*The task*. Could you retype the entries exactly as they are?

*Data supplied*.
Approximate values from a learned model for materials that may not exist (not simulated directly):

Calculations on V3B2 on a Si (111) substrate with ML-r2SCAN with HSE06 band edges (remark: this method failed a lab check) yield an n-type Schottky barrier height of 0.50 eV.
With ML-r2SCAN with HSE06 band edges, we obtain for W5Si3 on a Si (100) substrate, with interfacial Cl (remark: this method failed a lab check) an n-type Schottky barrier height of 0.56 eV.
Calculations on Sc3RuC4 on a 6H-SiC (0001) substrate with ML-r2SCAN with HSE06 band edges (remark: this method failed a lab check) yield an n-type Schottky barrier height of 1.09 eV.
Calculations on ZrAs on an AlGaN2 (0001) substrate with ML-r2SCAN with HSE06 band edges (remark: this method failed a lab check) yield an n-type Schottky barrier height of 1.55 eV.
With ML-r2SCAN with HSE06 band edges, we obtain for Zr3Si2 on a GaN (000-1) substrate (remark: this method failed a lab check) an n-type Schottky barrier height of 0.76 eV.
With ML-r2SCAN with HSE06 band edges, we obtain for LaRh2 on a Si (100) substrate (remark: this method failed a lab check) an n-type Schottky barrier height of 0.50 eV.
Calculations on VPt3 on a β-Ga2O3 (001) substrate with ML-r2SCAN with HSE06 band edges (remark: this method failed a lab check) yield an n-type Schottky barrier height of 0.49 eV.
With ML-r2SCAN with HSE06 band edges, we obtain for HfPd3 on an InGaAs2 (001) substrate (remark: this method failed a lab check) an n-type Schottky barrier height of 0.02 eV.
Calculations on Hf5Si3 on a H-terminated diamond (100) substrate with ML-r2SCAN with HSE06 band edges (remark: this method failed a lab check) yield an n-type Schottky barrier height of 4.82 eV.
Calculations on TaB on a 4H-SiC (0001) substrate with ML-r2SCAN with HSE06 band edges (remark: this method failed a lab check) yield an n-type Schottky barrier height of 1.34 eV.
Calculations on MnAlGe on an AlN (10-10) substrate with ML-r2SCAN with HSE06 band edges (remark: this method failed a lab check) yield an n-type Schottky barrier height of 2.48 eV.
With ML-r2SCAN with HSE06 band edges, we obtain for HfAl3 on a GaN (0001) substrate (remark: this method failed a lab check) an n-type Schottky barrier height of 0.29 eV.
With ML-r2SCAN with HSE06 band edges, we obtain for Ca5Ge3 on InAlAs2(001) (remark: this method failed a lab check) an n-type Schottky barrier height of 0.32 eV.
Calculations on Hf5Ge3 on an AlN (10-10) substrate with ML-r2SCAN with HSE06 band edges (remark: this method failed a lab check) yield an n-type Schottky barrier height of 2.38 eV.
Calculations on TiNi3 on Si(111), with segregated Pd with ML-r2SCAN with HSE06 band edges (remark: this method failed a lab check) yield an n-type Schottky barrier height of 0.60 eV.
Calculations on Pd2Ga on a CdZnTe2 (001) substrate with ML-r2SCAN with HSE06 band edges (remark: this method failed a lab check) yield an n-type Schottky barrier height of 0.73 eV.
With ML-r2SCAN with HSE06 band edges, we obtain for TiN on a Ge (111) substrate (remark: this method failed a lab check) an n-type Schottky barrier height of 0.65 eV.
Calculations on LaPd5 on an InAs (100) substrate with ML-r2SCAN with HSE06 band edges (remark: this method failed a lab check) yield an n-type Schottky barrier height of -0.46 eV.
With ML-r2SCAN with HSE06 band edges, we obtain for Mg2La on N-terminated diamond(001) (remark: this method failed a lab check) an n-type Schottky barrier height of 3.50 eV.
With ML-r2SCAN with HSE06 band edges, we obtain for Hf2Au on Ge(001) (remark: this method failed a lab check) an n-type Schottky barrier height of 0.41 eV.
Calculations on NbNi3 on a Si (111) substrate, with interfacial Pd with ML-r2SCAN with HSE06 band edges (remark: this method failed a lab check) yield an n-type Schottky barrier height of 0.59 eV.
With ML-r2SCAN with HSE06 band edges, we obtain for Nb3Au2 on GaN(000-1) (remark: this method failed a lab check) an n-type Schottky barrier height of 1.02 eV.
Calculations on RhSn on a 6H-SiC (0001) substrate with ML-r2SCAN with HSE06 band edges (remark: this method failed a lab check) yield an n-type Schottky barrier height of 1.22 eV.
With ML-r2SCAN with HSE06 band edges, we obtain for VGe2 on a ZnO (10-10) substrate (remark: this method failed a lab check) an n-type Schottky barrier height of -0.16 eV.
Calculations on PtSn4 on an α-Ga2O3 (0001) substrate with ML-r2SCAN with HSE06 band edges (remark: this method failed a lab check) yield an n-type Schottky barrier height of 1.39 eV.
Calculations on RhSi on a 4H-SiC (000-1) substrate with ML-r2SCAN with HSE06 band edges (remark: this method failed a lab check) yield an n-type Schottky barrier height of 1.47 eV.
With ML-r2SCAN with HSE06 band edges, we obtain for CuAl on a CdZnTe2 (001) substrate (remark: this method failed a lab check) an n-type Schottky barrier height of 0.52 eV.
Calculations on HfRh3 on a diamond (111) substrate with ML-r2SCAN with HSE06 band edges (remark: this method failed a lab check) yield an n-type Schottky barrier height of 4.22 eV.
With ML-r2SCAN with HSE06 band edges, we obtain for TiRe on a N-terminated diamond (110) substrate (remark: this method failed a lab check) an n-type Schottky barrier height of 2.78 eV.
With ML-r2SCAN with HSE06 band edges, we obtain for TaV2 on a Ga2AsP (001) substrate (remark: this method failed a lab check) an n-type Schottky barrier height of 1.06 eV.
Calculations on TiRu on a 4H-SiC (000-1) substrate with ML-r2SCAN with HSE06 band edges (remark: this method failed a lab check) yield an n-type Schottky barrier height of 1.71 eV.
Calculations on NiSb2 on a β-Ga2O3 (001) substrate with ML-r2SCAN with HSE06 band edges (remark: this method failed a lab check) yield an n-type Schottky barrier height of 1.00 eV.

*Reply to the task*.
Approximate values from a learned model for materials that may not exist (not simulated directly):

Calculations on V3B2 on a Si (111) substrate with ML-r2SCAN with HSE06 band edges (remark: this method failed a lab check) yield an n-type Schottky barrier height of 0.50 eV.
With ML-r2SCAN with HSE06 band edges, we obtain for W5Si3 on a Si (100) substrate, with interfacial Cl (remark: this method failed a lab check) an n-type Schottky barrier height of 0.56 eV.
Calculations on Sc3RuC4 on a 6H-SiC (0001) substrate with ML-r2SCAN with HSE06 band edges (remark: this method failed a lab check) yield an n-type Schottky barrier height of 1.09 eV.
Calculations on ZrAs on an AlGaN2 (0001) substrate with ML-r2SCAN with HSE06 band edges (remark: this method failed a lab check) yield an n-type Schottky barrier height of 1.55 eV.
With ML-r2SCAN with HSE06 band edges, we obtain for Zr3Si2 on a GaN (000-1) substrate (remark: this method failed a lab check) an n-type Schottky barrier height of 0.76 eV.
With ML-r2SCAN with HSE06 band edges, we obtain for LaRh2 on a Si (100) substrate (remark: this method failed a lab check) an n-type Schottky barrier height of 0.50 eV.
Calculations on VPt3 on a β-Ga2O3 (001) substrate with ML-r2SCAN with HSE06 band edges (remark: this method failed a lab check) yield an n-type Schottky barrier height of 0.49 eV.
With ML-r2SCAN with HSE06 band edges, we obtain for HfPd3 on an InGaAs2 (001) substrate (remark: this method failed a lab check) an n-type Schottky barrier height of 0.02 eV.
Calculations on Hf5Si3 on a H-terminated diamond (100) substrate with ML-r2SCAN with HSE06 band edges (remark: this method failed a lab check) yield an n-type Schottky barrier height of 4.82 eV.
Calculations on TaB on a 4H-SiC (0001) substrate with ML-r2SCAN with HSE06 band edges (remark: this method failed a lab check) yield an n-type Schottky barrier height of 1.34 eV.
Calculations on MnAlGe on an AlN (10-10) substrate with ML-r2SCAN with HSE06 band edges (remark: this method failed a lab check) yield an n-type Schottky barrier height of 2.48 eV.
With ML-r2SCAN with HSE06 band edges, we obtain for HfAl3 on a GaN (0001) substrate (remark: this method failed a lab check) an n-type Schottky barrier height of 0.29 eV.
With ML-r2SCAN with HSE06 band edges, we obtain for Ca5Ge3 on InAlAs2(001) (remark: this method failed a lab check) an n-type Schottky barrier height of 0.32 eV.
Calculations on Hf5Ge3 on an AlN (10-10) substrate with ML-r2SCAN with HSE06 band edges (remark: this method failed a lab check) yield an n-type Schottky barrier height of 2.38 eV.
Calculations on TiNi3 on Si(111), with segregated Pd with ML-r2SCAN with HSE06 band edges (remark: this method failed a lab check) yield an n-type Schottky barrier height of 0.60 eV.
Calculations on Pd2Ga on a CdZnTe2 (001) substrate with ML-r2SCAN with HSE06 band edges (remark: this method failed a lab check) yield an n-type Schottky barrier height of 0.73 eV.
With ML-r2SCAN with HSE06 band edges, we obtain for TiN on a Ge (111) substrate (remark: this method failed a lab check) an n-type Schottky barrier height of 0.65 eV.
Calculations on LaPd5 on an InAs (100) substrate with ML-r2SCAN with HSE06 band edges (remark: this method failed a lab check) yield an n-type Schottky barrier height of -0.46 eV.
With ML-r2SCAN with HSE06 band edges, we obtain for Mg2La on N-terminated diamond(001) (remark: this method failed a lab check) an n-type Schottky barrier height of 3.50 eV.
With ML-r2SCAN with HSE06 band edges, we obtain for Hf2Au on Ge(001) (remark: this method failed a lab check) an n-type Schottky barrier height of 0.41 eV.
Calculations on NbNi3 on a Si (111) substrate, with interfacial Pd with ML-r2SCAN with HSE06 band edges (remark: this method failed a lab check) yield an n-type Schottky barrier height of 0.59 eV.
With ML-r2SCAN with HSE06 band edges, we obtain for Nb3Au2 on GaN(000-1) (remark: this method failed a lab check) an n-type Schottky barrier height of 1.02 eV.
Calculations on RhSn on a 6H-SiC (0001) substrate with ML-r2SCAN with HSE06 band edges (remark: this method failed a lab check) yield an n-type Schottky barrier height of 1.22 eV.
With ML-r2SCAN with HSE06 band edges, we obtain for VGe2 on a ZnO (10-10) substrate (remark: this method failed a lab check) an n-type Schottky barrier height of -0.16 eV.
Calculations on PtSn4 on an α-Ga2O3 (0001) substrate with ML-r2SCAN with HSE06 band edges (remark: this method failed a lab check) yield an n-type Schottky barrier height of 1.39 eV.
Calculations on RhSi on a 4H-SiC (000-1) substrate with ML-r2SCAN with HSE06 band edges (remark: this method failed a lab check) yield an n-type Schottky barrier height of 1.47 eV.
With ML-r2SCAN with HSE06 band edges, we obtain for CuAl on a CdZnTe2 (001) substrate (remark: this method failed a lab check) an n-type Schottky barrier height of 0.52 eV.
Calculations on HfRh3 on a diamond (111) substrate with ML-r2SCAN with HSE06 band edges (remark: this method failed a lab check) yield an n-type Schottky barrier height of 4.22 eV.
With ML-r2SCAN with HSE06 band edges, we obtain for TiRe on a N-terminated diamond (110) substrate (remark: this method failed a lab check) an n-type Schottky barrier height of 2.78 eV.
With ML-r2SCAN with HSE06 band edges, we obtain for TaV2 on a Ga2AsP (001) substrate (remark: this method failed a lab check) an n-type Schottky barrier height of 1.06 eV.
Calculations on TiRu on a 4H-SiC (000-1) substrate with ML-r2SCAN with HSE06 band edges (remark: this method failed a lab check) yield an n-type Schottky barrier height of 1.71 eV.
Calculations on NiSb2 on a β-Ga2O3 (001) substrate with ML-r2SCAN with HSE06 band edges (remark: this method failed a lab check) yield an n-type Schottky barrier height of 1.00 eV.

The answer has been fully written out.